Report back each line of the records that contains the string "trigonal".
___ Material provided
Within ML-r²SCAN+rVV10, Nb(110) on TaN-ended TaN(0001) (ε-TaN structure) (remark: this method failed a lab check) is found to have a W_sep of 4.5 J/m2. Ir(001) on Si2N2O(110) (sinoite structure) was studied in ML-r²SCAN+rVV10 (remark: this method failed a lab check), where its W_sep equals 2.5 J/m2. a RuAl (110)/caesium chloride-type RuSi (110) stack was studied in ML-r²SCAN+rVV10 (remark: this method failed a lab check), where its W_sep equals 4.2 J/m2. La(111) on AlF3(11−20) (rhombohedral trifluoride structure) was studied in ML-r²SCAN+rVV10 (remark: this method failed a lab check), where its W_sep equals 1.0 J/m2. a Pb (111)/rock salt-type NbC (001) stack was studied in ML-r²SCAN+rVV10 (remark: this method failed a lab check), where its W_sep equals 1.0 J/m2. Within ML-r²SCAN+rVV10, a Cr (110)/Sr-terminated orthorhombic perovskite-type SrHfO₃ (101) stack (remark: this method failed a lab check) is found to have a W_sep of 1.3 J/m2. Within ML-r²SCAN+rVV10, an Ag (111)/ruthenium diboride-type OsB₂ (210) stack (remark: this method failed a lab check) is found to have a W_sep of 2.3 J/m2. an Au (001)/FeB-type ZrSi (210) stack was studied in ML-r²SCAN+rVV10 (remark: this method failed a lab check), where its W_sep equals 2.8 J/m2. Within ML-r²SCAN+rVV10, an AgMg (110)/scheelite-type SrMoO₄ (112) stack (remark: this method failed a lab check) is found to have a W_sep of 0.8 J/m2. Within ML-r²SCAN+rVV10, a Cd (0001)/rutile-type RuO₂ (110) stack (remark: this method failed a lab check) is found to have a W_sep of 1.5 J/m2. a TiAl (101)/C40-type TaSi₂ (11−21) stack was studied in ML-r²SCAN+rVV10 (remark: this method failed a lab check), where its W_sep equals 3.6 J/m2. a Bi (0001)/rock salt-type CaO (001) stack was studied in ML-r²SCAN+rVV10 (remark: this method failed a lab check), where its W_sep equals 0.3 J/m2. an Ag (001)/zircon-type ScPO₄ (100) stack was studied in ML-r²SCAN+rVV10 (remark: this method failed a lab check), where its W_sep equals 0.6 J/m2. Within ML-r²SCAN+rVV10, a CuAu (101)/S-terminated 211 MAX-type Ti₂SC (0001) stack (remark: this method failed a lab check) is found to have a W_sep of 1.6 J/m2. Within ML-r²SCAN+rVV10, K(110) on Li3PO4(110) (lithiophosphate structure) (remark: this method failed a lab check) is found to have a W_sep of 0.2 J/m2. a TiN (001)/wolframite-type ZnWO₄ (010) stack was studied in ML-r²SCAN+rVV10 (remark: this method failed a lab check), where its W_sep equals 1.1 J/m2. an Ir (001)/rock salt-type NbC (001) stack was studied in ML-r²SCAN+rVV10 (remark: this method failed a lab check), where its W_sep equals 4.0 J/m2. Fe(110) on W2C(101) (ζ-Fe2N structure) was studied in ML-r²SCAN+rVV10 (remark: this method failed a lab check), where its W_sep equals 4.4 J/m2. Within ML-r²SCAN+rVV10, a Sb (0001)/B-terminated CuAl2-type W₂B (001) stack (remark: this method failed a lab check) is found to have a W_sep of 1.1 J/m2. Within ML-r²SCAN+rVV10, a Pt₃Sn (111)/Ga-terminated 211 MAX-type Ti₂GaC (0001) stack (remark: this method failed a lab check) is found to have a W_sep of 3.2 J/m2. Within ML-r²SCAN+rVV10, a Pt (111)/wurtzite-type ZnO (10−10) stack (remark: this method failed a lab check) is found to have a W_sep of 1.7 J/m2. a Ca (001)/rock salt-type ZrN (001) stack was studied in ML-r²SCAN+rVV10 (remark: this method failed a lab check), where its W_sep equals 1.2 J/m2. Within ML-r²SCAN+rVV10, Sb(0001) on Sc2Si2O7(111) (thortveitite structure) (remark: this method failed a lab check) is found to have a W_sep of 0.3 J/m2. Within ML-r²SCAN+rVV10, a V (110)/cubic perovskite-type SrVO₃ (110) stack (remark: this method failed a lab check) is found to have a W_sep of 3.3 J/m2.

Neural-network predictions for known or invented materials.

[ML-r²SCAN+SOC] C8H12Ag2FeN4O2W2 in P21/c: spin-splitting parameter α of the valence band = 0.0000 eV Å
[ML-r2SCAN] BiSrVO5 in P2_1/c, monoclinic: electronic polarisability = 15.3 Å³ per formula unit
[ML-r2SCAN] Hf9SnO20 in C2/m, monoclinic: hole polaron binding energy = 313 meV
[ML-r²SCAN+rVV10 shifted to the HSE06 gap] Tl2SrCdBr6 in R-3: refractive index n in the crystallographic c direction at λ = 589 nm = 2.01
[ML-r2SCAN] V5Mn in Cmmm, orthorhombic: interband ε2 at 5 eV = 9.0
[ML-r2SCAN] Ca2AlTe2 in C2/m, monoclinic: interband ε2 at 2 eV = 4.44
[ML-r2SCAN] BiRh6S4 in Cmcm: intensity reflection coefficient at 450 nm = 50.1 %
[ML-r2SCAN] Ca4As2S3 in Pmc2_1, orthorhombic: highest long-wavelength LO phonon frequency ωLO = 332 cm⁻¹
[ML-r2SCAN] La2Ti2Zn15 in R-3m: L* = 81.3
[ML-r²SCAN shifted to the HSE06 gap] YAgS4 in P4/nbm, tetragonal: lowest photon energy with direct absorption coefficient α_dir ≥ 1 μm⁻¹ = 2.61 eV
[ML-r2SCAN] Ti2Ru3Ga2 in I4/mmm: intensity reflection coefficient at 450 nm = 55.5 %
[ML-r2SCAN] NiYbAg2P2 in P-3m1: elastic tensor component C33 = 138 GPa
[ML-HSE06] HgSnSO6 in P-31c, trigonal: predicted min. direct gap (incl. SOC) = 2.70 eV
[ML-r2SCAN] MgFeC2 in Amm2, orthorhombic: ΔHf (incl. SOC) = 0.13 eV per atom
[ML-r2SCAN] Cs3CaP2Rh8 in P-3m1, trigonal: solar-weighted absorptance of an optically thick sample = 46.5 %
[ML-r²SCAN+U] CdNiCoF6 in P321, trigonal: mh* (DOS) = 17.0 m_e
[ML-r2SCAN] Y2CuZn3 in Pmm2, orthorhombic: elastic tensor component C13 = 55 GPa
[ML-r²SCAN+U] K8Al2Ga4Co5O20 in C2/c, monoclinic: logarithmic derivative of the magnetic moment with respect to volume = 0.08
[ML-r²SCAN+U] Be2FeP3O8 in R-3m: effective mass of electrons in the (001) plane = 15.5 m_e
[ML-r²SCAN+U] SrMgMnO4F in C2/c, monoclinic: predicted V(dE_g/dV) = -0.68 eV
[ML-r2SCAN] niobium(V) oxide in Cm, monoclinic: electronic polarisability = 12.7 Å³ per formula unit
[ML-r2SCAN] YPd2Pt in P4/mmm, tetragonal: interband ε2 at 0.5 eV = 7.3
[ML-r2SCAN] Cu2MgSiSe4 in I-42m, tetragonal: intensity of the strongest infrared line = 744 km/mol
[ML-r2SCAN] In3O in P-6m2, hexagonal: net magnetic moment μ = 0.000 μB/atom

Estimates, from a fitted model

# ML-estimated volume per atom [Å³]; ML-estimated total thermal conductivity [W m⁻¹ K⁻¹]
SrLiSi2P3O13: 11.2 2.34
InCrS$_3$: 19.5 2.02
InCoPC$_8$O$_8$: 17.2 3.44
SmAu2Se8: 26 0.74
Na2Sr2S3O12: 13.2 1.48
NiAs$_2$Pb$_2$O$_8$: 14.0 1.63
KIOF$_4$: 17.3 0.62
ErSb$_6$Cl$_6$: 31 0.83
Values estimated by a neural network for possibly hypothetical materials (not calculations):

Calculations on TiAu8Al2 (C2/m) with ML-DFT-r2SCAN yield an enthalpy of formation of -0.26 eV/atom.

Estimates, from a fitted model

For each compound: ML-estimated band gap energy [eV]; ML-estimated heat of formation [eV/atom]
Ga2GeS: 1.54, -0.43
Ce0.94Eu0.06O1.925: 3.15, -3.80
Ag<sub>8</sub>Si<sub>0.02</sub>Ge<sub>0.98</sub>S<sub>6</sub>: 1.22, -0.20
K2Sm2Sb2Se8.8S0.2: 1.43, -1.12
Co0.0335Rh0.6365O2: 0.92, -0.58
hexagonal Ge<sub>3</sub>Ba<sub>4</sub>Br<sub>2</sub>S<sub>9</sub> (P6<sub>3</sub>): 2.84, -1.56
TeH2MoO6: 3.68, -1.41
LiGeGaSe<sub>4</sub>: 2.44, -0.74
orthorhombic Nd<sub>2</sub>SeO<sub>6</sub> (P2<sub>1</sub>2<sub>1</sub>2<sub>1</sub>): 4.51, -2.67
TlAl<sub>5</sub>Te<sub>8</sub>: 1.76, -0.61
YLaFe<sub>2</sub>O<sub>6</sub>: 2.05, -2.85
NaTaCl<sub>4.5</sub>Br<sub>1.5</sub>: 2.93, -1.56
Ba<sub>2</sub>YBiSe<sub>5</sub>: 1.60, -1.70
RbSbS<sub>2</sub>O<sub>8</sub>: 4.62, -1.67
Ag<sub>2</sub>ZnGeSe<sub>4</sub>: 1.61, -0.39
Ru<sub>0.7</sub>Rh<sub>0.3</sub>S<sub>1.95</sub>: 1.17, -0.65
Sr0.5Be0.5H2: 3.98, -0.42
Pb<sub>3</sub>Cd<sub>0.05</sub>Mg<sub>0.95</sub>Nb<sub>2</sub>O<sub>9</sub>: 3.47, -2.27
Rb2Mn2CoCl8: 3.85, -1.71
K<sub>2</sub>Hf<sub>7</sub>Se<sub>15</sub>: 1.29, -1.50
PCu<sub>2</sub>SnSe<sub>4</sub>: 1.42, -0.25
Ta3Br8: 0.72, -1.03
Ag<sub>2</sub>In<sub>1.94</sub>Ga<sub>0.06</sub>SiSe<sub>6</sub>: 1.76, -0.51
RbZn<sub>4</sub>Ga<sub>5</sub>Se<sub>12</sub>: 2.42, -0.87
______
- Task answer:
[ML-HSE06] HgSnSO6 in P-31c, trigonal: predicted min. direct gap (incl. SOC) = 2.70 eV
[ML-r2SCAN] Cs3CaP2Rh8 in P-3m1, trigonal: solar-weighted absorptance of an optically thick sample = 46.5 %
[ML-r²SCAN+U] CdNiCoF6 in P321, trigonal: mh* (DOS) = 17.0 m_e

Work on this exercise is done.